Problem requirements → In the records below, find the line containing "film of RuAl(110)" and the line containing "film of Ni(111)"; please repeat exactly the lines from one to the other, both included, and nothing more.
*** Records for the exercise ***
Approximate values from a learned model for possibly hypothetical materials (not first-principles results)

With ML-r²SCAN+rVV10, we obtain for CdS (10$\bar{1}$0) [P6$_{3}$mc] covered by Ta$_{2}$Te$_{3}$ (20$\bar{1}$) [C2/m] (remark: this method failed a lab check) a work of separation (WoS) of 0.3 J m-2. With ML-r²SCAN+rVV10, we obtain for TiSi$_{2}$ (010) [Cmcm] covered by Ag$_{3}$Sn (001) [Pmmn] (remark: this method failed a lab check) a work of separation (WoS) of 2.0 J m-2. Calculations on Pm-3m ScPt(110) on F-43m ScPdSb(110) with ML-r²SCAN+rVV10 (remark: this method failed a lab check) yield a work of separation (WoS) of 2.3 J m-2. With ML-r²SCAN+rVV10, we obtain for BaNbO$_{3}$ (110) [Pm$\bar{3}$m] covered by LiTl (110) [Pm$\bar{3}$m] (remark: this method failed a lab check) a work of separation (WoS) of 1.2 J m-2. Calculations on P63/mmc Ti2AlC(0001) on I4/mmm Cs2HgO2(001) with ML-r²SCAN+rVV10 (remark: this method failed a lab check) yield a work of separation (WoS) of 0.8 J m-2. With ML-r²SCAN+rVV10, we obtain for AuSn (10$\bar{1}$0) [P6$_{3}$/mmc] covered by W$_{2}$C (010) [Pbcn] (remark: this method failed a lab check) a work of separation (WoS) of 2.8 J m-2. With ML-r²SCAN+rVV10, we obtain for Ca$_{4}$Sb$_{2}$O (001) [I4/mmm] covered by Mo (100) [Im$\bar{3}$m] (remark: this method failed a lab check) a work of separation (WoS) of 1.7 J m-2. Calculations on Pm-3m NiAl(110) on P-3m1 La2O3(0001) with ML-r²SCAN+rVV10 (remark: this method failed a lab check) yield a work of separation (WoS) of 1.2 J m-2. With ML-r²SCAN+rVV10, we obtain for LaCuOS (001) [P4/nmm] covered by CdS (110) [F$\bar{4}$3m] (remark: this method failed a lab check) a work of separation (WoS) of 0.9 J m-2. Calculations on BP (111)B [F$\bar{4}$3m] covered by In (001) [I4/mmm] with ML-r²SCAN+rVV10 (remark: this method failed a lab check) yield a work of separation (WoS) of 1.7 J m-2. With ML-r²SCAN+rVV10, we obtain for P21/m HfTe3(001) on P-4m2 AlInP2(001) [zincblende (100)] (remark: this method failed a lab check) a work of separation (WoS) of 0.4 J m-2. Calculations on TiSi (210) [Pnma] covered by LaB$_{6}$ (111) [Pm$\bar{3}$m] with ML-r²SCAN+rVV10 (remark: this method failed a lab check) yield a work of separation (WoS) of 1.8 J m-2. Calculations on La (0001) [P6$_{3}$/mmc] covered by Ta$_{3}$S$_{2}$ (010) [Aem2] with ML-r²SCAN+rVV10 (remark: this method failed a lab check) yield a work of separation (WoS) of 2.0 J m-2. With ML-r²SCAN+rVV10, we obtain for ZnO (0001)A [P6$_{3}$mc] covered by GaAs (111)B [F$\bar{4}$3m] (remark: this method failed a lab check) a work of separation (WoS) of 2.5 J m-2. Calculations on BeTe (110) [F$\bar{4}$3m] covered by LaMg$_{2}$ (111) [Fd$\bar{3}$m] with ML-r²SCAN+rVV10 (remark: this method failed a lab check) yield a work of separation (WoS) of 1.2 J m-2. With ML-r²SCAN+rVV10, we obtain for NaI (100) [Fm$\bar{3}$m] covered by TiSi (210) [Pnma] (remark: this method failed a lab check) a work of separation (WoS) of 0.4 J m-2. Calculations on MgF$_{2}$ (110) [P4$_{2}$/mnm] covered by CuAu$_{3}$ (110) [Pm$\bar{3}$m] with ML-r²SCAN+rVV10 (remark: this method failed a lab check) yield a work of separation (WoS) of 0.6 J m-2. Calculations on Pbam Ru5Si3(100) on Fm-3m KCl(100) with ML-r²SCAN+rVV10 (remark: this method failed a lab check) yield a work of separation (WoS) of 0.8 J m-2. With ML-r²SCAN+rVV10, we obtain for ZnAs (001) [Pbca] covered by C (0001) [P6$_{3}$/mmc] (remark: this method failed a lab check) a work of separation (WoS) of 0.3 J m-2. Calculations on Sr$_{3}$SiO (100) [Pnma] covered by Al (100) [Fm$\bar{3}$m] with ML-r²SCAN+rVV10 (remark: this method failed a lab check) yield a work of separation (WoS) of 1.1 J m-2. With ML-r²SCAN+rVV10, we obtain for Co$_{2}$Si (100) [Pnma] covered by SrTl (110) [Pm$\bar{3}$m] (remark: this method failed a lab check) a work of separation (WoS) of 2.6 J m-2. With ML-r²SCAN+rVV10, we obtain for P63/mmc BaNiO3(10-10) on Pnma PtSi(100) (remark: this method failed a lab check) a work of separation (WoS) of 1.8 J m-2. With ML-r²SCAN+rVV10, we obtain for InGaSb$_{2}$ (100) [P$\bar{4}$m2] [zincblende (110)] covered by Ca$_{3}$V$_{2}$O$_{8}$ (11$\bar{2}$) [C2/m] (remark: this method failed a lab check) a work of separation (WoS) of 0.6 J m-2. With ML-r²SCAN+rVV10, we obtain for TmAu (110) [Pm$\bar{3}$m] covered by TaAs (001) [I4$_{1}$md] (remark: this method failed a lab check) a work of separation (WoS) of 3.4 J m-2.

Within ML-r2SCAN+rVV10, potassium bromide (110) with a calcium molybdate (001) overlayer (remark: this method failed a lab check) is found to have a work of separation of 0.4 J/m².
Within ML-r2SCAN+rVV10, boron arsenide (110) with a manganese selenide (100) overlayer (remark: this method failed a lab check) is found to have a work of separation of 0.7 J/m².
lanthanum oxytelluride (101) with a niobium (100) overlayer was studied in ML-r2SCAN+rVV10 (remark: this method failed a lab check), where its work of separation equals 1.4 J/m².
Within ML-r2SCAN+rVV10, nickel monosilicide (001) with a Ba2ZnN2 (110) overlayer (remark: this method failed a lab check) is found to have a work of separation of 2.2 J/m².
Within ML-r2SCAN+rVV10, tetragonal molybdenum dioxide (100) with an ErMg (100) overlayer, fit 2 (remark: this method failed a lab check) is found to have a work of separation of 4.0 J/m².
Fm-3m ScN(100) on P63/mmc YSF(10-10), fit 2 was studied in ML-r2SCAN+rVV10 (remark: this method failed a lab check), where its work of separation equals 0.5 J/m².
Within ML-r2SCAN+rVV10, rhombohedral molybdenum disulfide (0001) with a SmSF (001) overlayer (remark: this method failed a lab check) is found to have a work of separation of 0.3 J/m².
Within ML-r2SCAN+rVV10, trigonal silica (01-11) with a titanium diselenide (0001) overlayer (remark: this method failed a lab check) is found to have a work of separation of 0.3 J/m².
Within ML-r2SCAN+rVV10, chromium dioxide (100) with a cubic praseodymium(III) oxide (110) overlayer (remark: this method failed a lab check) is found to have a work of separation of 1.3 J/m².
I4/mcm KN3(100) on Fm-3m Cu(111) was studied in ML-r2SCAN+rVV10 (remark: this method failed a lab check), where its work of separation equals 0.7 J/m².
Ba2ZnAs2 (010) with a diplatinum silicide (112) overlayer was studied in ML-r2SCAN+rVV10 (remark: this method failed a lab check), where its work of separation equals 1.4 J/m².
Within ML-r2SCAN+rVV10, Hf5Al3N (10-10) with a CdZnTe2 (100) [zincblende (110)] overlayer, fit 3 (remark: this method failed a lab check) is found to have a work of separation of 1.6 J/m².
copper dialuminide (110) with a strontium fluoride (110) overlayer was studied in ML-r2SCAN+rVV10 (remark: this method failed a lab check), where its work of separation equals 0.9 J/m².
Within ML-r2SCAN+rVV10, Ru7B3 (0001) with a SrSn (010) overlayer (remark: this method failed a lab check) is found to have a work of separation of 2.5 J/m².
barium metasilicate (001) with a platinum digermanide (101) overlayer, fit 2 was studied in ML-r2SCAN+rVV10 (remark: this method failed a lab check), where its work of separation equals 0.7 J/m².
Within ML-r2SCAN+rVV10, aluminum fluoride (10-14) with a ZrRu (110) overlayer (remark: this method failed a lab check) is found to have a work of separation of 1.3 J/m².
Within ML-r2SCAN+rVV10, potassium trisulfide (110) with a lanthanum dihydride (111) overlayer (remark: this method failed a lab check) is found to have a work of separation of 1.2 J/m².
lanthanum tantalate (100) with an antimony trisulfide (100) overlayer was studied in ML-r2SCAN+rVV10 (remark: this method failed a lab check), where its work of separation equals 0.5 J/m².
Within ML-r2SCAN+rVV10, zinc chloride (110) with a Nb2AlC (0001) overlayer (remark: this method failed a lab check) is found to have a work of separation of 1.9 J/m².
Within ML-r2SCAN+rVV10, cobalt disilicide (110) with a lanthanum gallate (100) overlayer (remark: this method failed a lab check) is found to have a work of separation of 2.1 J/m².
scandium oxide (100) with a tantalum nitride (10-11) (P-62m) overlayer was studied in ML-r2SCAN+rVV10 (remark: this method failed a lab check), where its work of separation equals 1.8 J/m².
Within ML-r2SCAN+rVV10, Fm-3m SrSe(100) on Pm-3m BaZrO3(100) (remark: this method failed a lab check) is found to have a work of separation of 1.0 J/m².
Within ML-r2SCAN+rVV10, Sm2O2Se (01-11) with a CoPt (101) overlayer (remark: this method failed a lab check) is found to have a work of separation of 1.4 J/m².
Within ML-r2SCAN+rVV10, cubic lead titanate (110) with a barium zirconate (110) overlayer (remark: this method failed a lab check) is found to have a work of separation of 3.0 J/m².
# Output of a DFT surrogate for possibly hypothetical materials

film of Pt(111) on LiYF4(101) (scheelite type) by ML-r2SCAN+rVV10 with HSE06 band edges → E_c − E_F at the interface 5.4 eV
film of Co(0001) on CdF2(110) (fluorite type) by ML-r2SCAN+rVV10 with HSE06 band edges → E_c − E_F at the interface 0.6 eV
film of W(110) on InTaO4(−111) (wolframite type) by ML-r2SCAN+rVV10 with HSE06 band edges → E_c − E_F at the interface 1.6 eV
film of Cu(111) on LaInO3(001) (orthorhombic perovskite type) by ML-r2SCAN+rVV10 with HSE06 band edges → E_c − E_F at the interface 1.6 eV
film of Ta(110) on Y2O3(110) (bixbyite type) by ML-r2SCAN+rVV10 with HSE06 band edges → E_c − E_F at the interface 1.5 eV
film of Al3Sc(111) on Li2SiO3(100) (lithium metasilicate type) by ML-r2SCAN+rVV10 with HSE06 band edges → E_c − E_F at the interface 2.7 eV
film of Cu(001) on Li2CO3(001) (zabuyelite type) by ML-r2SCAN+rVV10 with HSE06 band edges → E_c − E_F at the interface 3.7 eV
film of Sn(100) on KCl(110) (rock salt type) by ML-r2SCAN+rVV10 with HSE06 band edges → E_c − E_F at the interface 2.9 eV
film of Tl(0001) on LiF(001) (rock salt type) by ML-r2SCAN+rVV10 with HSE06 band edges → E_c − E_F at the interface 5.7 eV
film of Tl(0001) on KBr(110) (rock salt type) by ML-r2SCAN+rVV10 with HSE06 band edges → E_c − E_F at the interface 2.1 eV
Bi(0001) on PbF2(111) (fluorite structure) by ML-r2SCAN+rVV10 with HSE06 band edges → E_c − E_F at the interface 2.3 eV
Re(0001) on YVO4(110) (zircon structure) by ML-r2SCAN+rVV10 with HSE06 band edges → E_c − E_F at the interface 0.4 eV
film of Cd(0001) on LaGaO3(120) (orthorhombic perovskite type) by ML-r2SCAN+rVV10 with HSE06 band edges → E_c − E_F at the interface 2.0 eV
film of Ag(001) on LaPO4(010) (monazite type) by ML-r2SCAN+rVV10 with HSE06 band edges → E_c − E_F at the interface 3.4 eV
film of Co(0001) on BAs(110) (zinc blende type) by ML-r2SCAN+rVV10 with HSE06 band edges → E_c − E_F at the interface 1.4 eV
film of Co(0001) on ThO2(110) (fluorite type) by ML-r2SCAN+rVV10 with HSE06 band edges → E_c − E_F at the interface 3.0 eV
film of Al3Sc(111) on LaOBr(001) (matlockite type) by ML-r2SCAN+rVV10 with HSE06 band edges → E_c − E_F at the interface 1.5 eV
film of La(111) on K-terminated KMgF3(001) (cubic perovskite type) by ML-r2SCAN+rVV10 with HSE06 band edges → E_c − E_F at the interface 2.5 eV
Ga(010) on Al2O3(11−20) (corundum structure) by ML-r2SCAN+rVV10 with HSE06 band edges → E_c − E_F at the interface 3.1 eV
film of TiN(001) on Ta2O5(110) (B-type pentoxide type) by ML-r2SCAN+rVV10 with HSE06 band edges → E_c − E_F at the interface 1.0 eV
film of Ta(110) on LiGaO2(100) (β-NaFeO2 type) by ML-r2SCAN+rVV10 with HSE06 band edges → E_c − E_F at the interface 0.9 eV
film of Sb(0001) on TiO2(110) (rutile structure) by ML-r2SCAN+rVV10 with HSE06 band edges → E_c − E_F at the interface 0.6 eV
Pt(001) on Li2SiO3(100) (lithium metasilicate structure) by ML-r2SCAN+rVV10 with HSE06 band edges → E_c − E_F at the interface 4.0 eV
film of RuAl(110) on LiGaO2(010) (β-NaFeO2 type) by ML-r2SCAN+rVV10 with HSE06 band edges → E_c − E_F at the interface 1.4 eV
film of CuZn(110) on GeO2(110) (rutile structure) by ML-r2SCAN+rVV10 with HSE06 band edges → E_c − E_F at the interface 0.6 eV
film of Ag(111) on YF3(010) (β-YF3 type) by ML-r2SCAN+rVV10 with HSE06 band edges → E_c − E_F at the interface 3.8 eV
film of W(110) on LiGaO2(100) (β-NaFeO2 type) by ML-r2SCAN+rVV10 with HSE06 band edges → E_c − E_F at the interface 1.2 eV
film of Tl(0001) on GeO2(101) (rutile structure) by ML-r2SCAN+rVV10 with HSE06 band edges → E_c − E_F at the interface 0.5 eV
film of NiAl(110) on GeO2(101) (rutile structure) by ML-r2SCAN+rVV10 with HSE06 band edges → E_c − E_F at the interface 0.5 eV
film of Ni(111) on YAlO3(001) (orthorhombic perovskite type) by ML-r2SCAN+rVV10 with HSE06 band edges → E_c − E_F at the interface 3.5 eV
film of Ti(0001) on Ti-terminated PbTiO3(100) (tetragonal perovskite type) by ML-r2SCAN+rVV10 with HSE06 band edges → E_c − E_F at the interface 0.2 eV
Ag(111) on GaN(10−10) (wurtzite structure) by ML-r2SCAN+rVV10 with HSE06 band edges → E_c − E_F at the interface 1.4 eV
*** End of Records for the exercise ***
Expected answer →
film of RuAl(110) on LiGaO2(010) (β-NaFeO2 type) by ML-r2SCAN+rVV10 with HSE06 band edges → E_c − E_F at the interface 1.4 eV
film of CuZn(110) on GeO2(110) (rutile structure) by ML-r2SCAN+rVV10 with HSE06 band edges → E_c − E_F at the interface 0.6 eV
film of Ag(111) on YF3(010) (β-YF3 type) by ML-r2SCAN+rVV10 with HSE06 band edges → E_c − E_F at the interface 3.8 eV
film of W(110) on LiGaO2(100) (β-NaFeO2 type) by ML-r2SCAN+rVV10 with HSE06 band edges → E_c − E_F at the interface 1.2 eV
film of Tl(0001) on GeO2(101) (rutile structure) by ML-r2SCAN+rVV10 with HSE06 band edges → E_c − E_F at the interface 0.5 eV
film of NiAl(110) on GeO2(101) (rutile structure) by ML-r2SCAN+rVV10 with HSE06 band edges → E_c − E_F at the interface 0.5 eV
film of Ni(111) on YAlO3(001) (orthorhombic perovskite type) by ML-r2SCAN+rVV10 with HSE06 band edges → E_c − E_F at the interface 3.5 eV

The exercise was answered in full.